TASK INSTRUCTIONS> Could you print, exactly as they stand, the lines from the one holding "C 11.047 3.521 5.803" to the end of the data below, and nothing more?

RECORDS TO USE>
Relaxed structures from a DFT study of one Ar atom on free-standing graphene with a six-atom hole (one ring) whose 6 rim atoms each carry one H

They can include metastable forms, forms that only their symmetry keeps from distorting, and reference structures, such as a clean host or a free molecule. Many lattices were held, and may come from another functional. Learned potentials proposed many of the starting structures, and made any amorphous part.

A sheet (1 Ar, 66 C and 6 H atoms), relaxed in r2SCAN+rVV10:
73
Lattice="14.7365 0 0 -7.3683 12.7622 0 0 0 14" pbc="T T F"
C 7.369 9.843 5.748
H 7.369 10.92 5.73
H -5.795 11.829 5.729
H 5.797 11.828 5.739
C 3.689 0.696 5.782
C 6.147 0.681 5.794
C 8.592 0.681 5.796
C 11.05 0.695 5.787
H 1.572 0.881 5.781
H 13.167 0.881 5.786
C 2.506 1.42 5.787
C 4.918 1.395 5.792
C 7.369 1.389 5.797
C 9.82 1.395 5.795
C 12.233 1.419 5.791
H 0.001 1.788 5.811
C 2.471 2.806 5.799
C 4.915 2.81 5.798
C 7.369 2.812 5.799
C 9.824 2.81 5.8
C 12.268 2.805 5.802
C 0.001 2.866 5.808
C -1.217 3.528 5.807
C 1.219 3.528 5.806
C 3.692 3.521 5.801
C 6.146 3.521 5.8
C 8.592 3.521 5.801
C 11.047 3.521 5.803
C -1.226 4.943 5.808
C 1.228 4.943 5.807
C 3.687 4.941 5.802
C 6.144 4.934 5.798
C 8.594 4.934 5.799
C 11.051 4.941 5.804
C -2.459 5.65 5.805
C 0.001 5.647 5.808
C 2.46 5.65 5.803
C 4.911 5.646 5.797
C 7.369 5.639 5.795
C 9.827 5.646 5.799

ANSWER TO THIS EXERCISE>
C 11.047 3.521 5.803
C -1.226 4.943 5.808
C 1.228 4.943 5.807
C 3.687 4.941 5.802
C 6.144 4.934 5.798
C 8.594 4.934 5.799
C 11.051 4.941 5.804
C -2.459 5.65 5.805
C 0.001 5.647 5.808
C 2.46 5.65 5.803
C 4.911 5.646 5.797
C 7.369 5.639 5.795
C 9.827 5.646 5.799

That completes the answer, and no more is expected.